== THE PROBLEM ==
The lines to reproduce from the material below are those from the one containing "Surrogate-model predictions (not" through the one containing "[ML-r²SCAN] Gd5HfGe5AsO9 (#156): formation", both included; write them out exactly and add nothing.
DATA PROVIDED Block Start
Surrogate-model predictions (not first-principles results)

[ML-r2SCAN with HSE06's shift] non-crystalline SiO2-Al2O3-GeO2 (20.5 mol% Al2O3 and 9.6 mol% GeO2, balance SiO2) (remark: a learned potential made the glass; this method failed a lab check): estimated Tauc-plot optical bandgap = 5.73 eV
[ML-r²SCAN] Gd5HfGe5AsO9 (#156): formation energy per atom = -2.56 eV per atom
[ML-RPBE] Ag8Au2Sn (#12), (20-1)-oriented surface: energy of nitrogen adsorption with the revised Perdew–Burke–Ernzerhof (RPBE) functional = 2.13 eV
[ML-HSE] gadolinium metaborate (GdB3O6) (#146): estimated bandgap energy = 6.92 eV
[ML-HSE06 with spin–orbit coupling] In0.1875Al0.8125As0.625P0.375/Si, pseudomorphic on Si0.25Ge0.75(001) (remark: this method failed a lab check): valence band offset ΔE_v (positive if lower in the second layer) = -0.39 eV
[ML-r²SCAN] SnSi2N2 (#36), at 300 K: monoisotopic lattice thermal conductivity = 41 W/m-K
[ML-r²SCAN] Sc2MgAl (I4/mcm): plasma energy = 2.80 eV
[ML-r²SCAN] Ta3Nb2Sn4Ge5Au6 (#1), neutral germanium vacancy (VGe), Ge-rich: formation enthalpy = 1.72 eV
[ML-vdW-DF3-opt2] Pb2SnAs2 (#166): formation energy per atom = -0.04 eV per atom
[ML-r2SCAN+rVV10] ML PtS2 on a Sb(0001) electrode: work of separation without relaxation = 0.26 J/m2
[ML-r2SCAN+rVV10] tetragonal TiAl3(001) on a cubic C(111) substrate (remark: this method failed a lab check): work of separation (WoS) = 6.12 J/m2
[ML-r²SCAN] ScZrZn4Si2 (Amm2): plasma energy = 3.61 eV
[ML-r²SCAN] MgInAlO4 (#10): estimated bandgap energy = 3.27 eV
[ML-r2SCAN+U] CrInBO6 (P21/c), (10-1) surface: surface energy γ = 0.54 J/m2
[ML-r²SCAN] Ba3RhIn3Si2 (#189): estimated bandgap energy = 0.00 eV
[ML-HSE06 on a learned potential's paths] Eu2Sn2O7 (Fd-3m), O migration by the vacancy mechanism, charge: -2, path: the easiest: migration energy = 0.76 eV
DATA PROVIDED Block End
DATA PROVIDED Block Start
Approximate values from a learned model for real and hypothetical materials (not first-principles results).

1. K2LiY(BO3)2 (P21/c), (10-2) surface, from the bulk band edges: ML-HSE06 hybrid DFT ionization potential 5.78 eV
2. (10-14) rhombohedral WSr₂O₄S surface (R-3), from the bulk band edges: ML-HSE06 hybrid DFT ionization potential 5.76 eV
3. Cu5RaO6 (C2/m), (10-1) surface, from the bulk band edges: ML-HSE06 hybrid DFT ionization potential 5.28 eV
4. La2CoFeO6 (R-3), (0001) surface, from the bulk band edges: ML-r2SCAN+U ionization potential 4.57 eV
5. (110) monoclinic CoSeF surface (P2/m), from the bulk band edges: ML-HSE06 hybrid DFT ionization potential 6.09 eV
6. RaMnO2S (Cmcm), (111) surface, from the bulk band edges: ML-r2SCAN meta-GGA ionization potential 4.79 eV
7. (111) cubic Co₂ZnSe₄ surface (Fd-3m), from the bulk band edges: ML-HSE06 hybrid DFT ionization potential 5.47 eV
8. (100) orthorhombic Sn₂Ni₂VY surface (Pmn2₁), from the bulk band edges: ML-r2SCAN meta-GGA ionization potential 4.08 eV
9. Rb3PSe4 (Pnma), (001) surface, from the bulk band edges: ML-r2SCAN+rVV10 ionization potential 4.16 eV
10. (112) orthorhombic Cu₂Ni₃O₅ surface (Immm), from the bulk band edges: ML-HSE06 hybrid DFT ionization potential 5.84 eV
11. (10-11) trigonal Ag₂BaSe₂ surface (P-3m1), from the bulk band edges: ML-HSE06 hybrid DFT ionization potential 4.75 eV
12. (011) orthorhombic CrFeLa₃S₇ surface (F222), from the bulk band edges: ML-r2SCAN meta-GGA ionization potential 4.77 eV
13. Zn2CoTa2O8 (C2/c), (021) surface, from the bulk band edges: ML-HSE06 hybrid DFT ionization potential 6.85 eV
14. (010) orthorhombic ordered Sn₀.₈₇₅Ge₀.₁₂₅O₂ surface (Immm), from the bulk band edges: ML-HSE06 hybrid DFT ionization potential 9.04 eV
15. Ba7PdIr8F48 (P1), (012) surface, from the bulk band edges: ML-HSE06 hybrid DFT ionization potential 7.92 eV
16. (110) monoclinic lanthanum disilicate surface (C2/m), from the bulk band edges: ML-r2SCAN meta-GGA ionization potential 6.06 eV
DATA PROVIDED Block End
DATA PROVIDED Block Start
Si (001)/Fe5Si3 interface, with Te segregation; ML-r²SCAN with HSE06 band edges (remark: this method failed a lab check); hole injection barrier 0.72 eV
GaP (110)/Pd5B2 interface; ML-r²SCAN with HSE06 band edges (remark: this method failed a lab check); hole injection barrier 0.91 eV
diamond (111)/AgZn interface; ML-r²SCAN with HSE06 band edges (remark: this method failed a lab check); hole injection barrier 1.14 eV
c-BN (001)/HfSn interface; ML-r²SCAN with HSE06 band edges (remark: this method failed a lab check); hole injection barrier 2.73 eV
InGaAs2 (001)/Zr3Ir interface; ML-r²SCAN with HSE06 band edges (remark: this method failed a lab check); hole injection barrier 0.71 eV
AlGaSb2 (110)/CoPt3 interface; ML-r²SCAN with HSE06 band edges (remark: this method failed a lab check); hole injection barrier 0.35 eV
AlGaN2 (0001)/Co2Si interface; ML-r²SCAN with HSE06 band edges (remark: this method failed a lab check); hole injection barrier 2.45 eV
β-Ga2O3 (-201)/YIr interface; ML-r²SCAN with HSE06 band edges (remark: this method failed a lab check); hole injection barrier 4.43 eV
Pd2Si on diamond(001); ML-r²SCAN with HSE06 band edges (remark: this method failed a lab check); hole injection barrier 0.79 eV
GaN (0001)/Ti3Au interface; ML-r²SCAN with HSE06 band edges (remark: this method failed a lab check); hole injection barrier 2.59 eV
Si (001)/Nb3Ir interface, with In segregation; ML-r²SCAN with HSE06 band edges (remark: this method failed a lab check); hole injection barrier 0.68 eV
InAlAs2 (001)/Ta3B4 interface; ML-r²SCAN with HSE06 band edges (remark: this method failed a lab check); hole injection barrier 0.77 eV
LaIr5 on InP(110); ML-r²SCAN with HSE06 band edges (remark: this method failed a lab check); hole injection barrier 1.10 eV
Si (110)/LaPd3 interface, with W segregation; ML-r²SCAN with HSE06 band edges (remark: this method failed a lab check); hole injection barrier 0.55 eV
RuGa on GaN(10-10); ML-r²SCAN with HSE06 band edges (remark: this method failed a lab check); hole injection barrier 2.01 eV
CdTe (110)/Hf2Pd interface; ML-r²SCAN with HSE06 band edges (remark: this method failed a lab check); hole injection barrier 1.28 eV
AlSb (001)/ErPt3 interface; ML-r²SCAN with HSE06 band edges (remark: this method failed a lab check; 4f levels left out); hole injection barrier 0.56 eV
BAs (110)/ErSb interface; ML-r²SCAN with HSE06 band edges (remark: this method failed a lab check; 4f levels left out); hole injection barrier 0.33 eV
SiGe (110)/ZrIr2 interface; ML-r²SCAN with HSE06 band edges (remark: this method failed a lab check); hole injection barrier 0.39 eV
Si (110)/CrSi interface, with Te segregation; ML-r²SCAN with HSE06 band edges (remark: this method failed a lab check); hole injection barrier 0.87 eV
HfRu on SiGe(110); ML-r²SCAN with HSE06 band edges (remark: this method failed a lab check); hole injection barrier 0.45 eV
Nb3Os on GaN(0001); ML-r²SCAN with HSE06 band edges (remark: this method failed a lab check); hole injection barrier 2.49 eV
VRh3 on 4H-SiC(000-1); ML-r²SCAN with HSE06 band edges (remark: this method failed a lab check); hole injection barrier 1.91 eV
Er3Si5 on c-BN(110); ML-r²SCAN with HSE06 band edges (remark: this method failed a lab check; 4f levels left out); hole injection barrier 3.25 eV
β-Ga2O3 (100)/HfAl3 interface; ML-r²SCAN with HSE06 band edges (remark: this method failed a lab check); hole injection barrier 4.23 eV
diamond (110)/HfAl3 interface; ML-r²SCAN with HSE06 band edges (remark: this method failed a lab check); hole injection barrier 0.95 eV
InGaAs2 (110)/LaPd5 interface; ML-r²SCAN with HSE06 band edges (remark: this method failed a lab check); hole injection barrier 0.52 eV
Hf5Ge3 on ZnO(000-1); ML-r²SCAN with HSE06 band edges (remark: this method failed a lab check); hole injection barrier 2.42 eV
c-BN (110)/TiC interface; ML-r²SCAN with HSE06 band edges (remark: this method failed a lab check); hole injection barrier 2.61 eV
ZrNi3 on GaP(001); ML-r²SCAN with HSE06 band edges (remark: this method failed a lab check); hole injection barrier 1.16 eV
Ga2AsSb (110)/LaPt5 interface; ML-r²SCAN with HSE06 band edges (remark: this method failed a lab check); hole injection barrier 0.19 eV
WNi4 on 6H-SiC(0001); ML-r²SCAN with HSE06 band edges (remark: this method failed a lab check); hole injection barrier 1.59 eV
DATA PROVIDED Block End
== RESULT ==
Surrogate-model predictions (not first-principles results)

[ML-r2SCAN with HSE06's shift] non-crystalline SiO2-Al2O3-GeO2 (20.5 mol% Al2O3 and 9.6 mol% GeO2, balance SiO2) (remark: a learned potential made the glass; this method failed a lab check): estimated Tauc-plot optical bandgap = 5.73 eV
[ML-r²SCAN] Gd5HfGe5AsO9 (#156): formation energy per atom = -2.56 eV per atom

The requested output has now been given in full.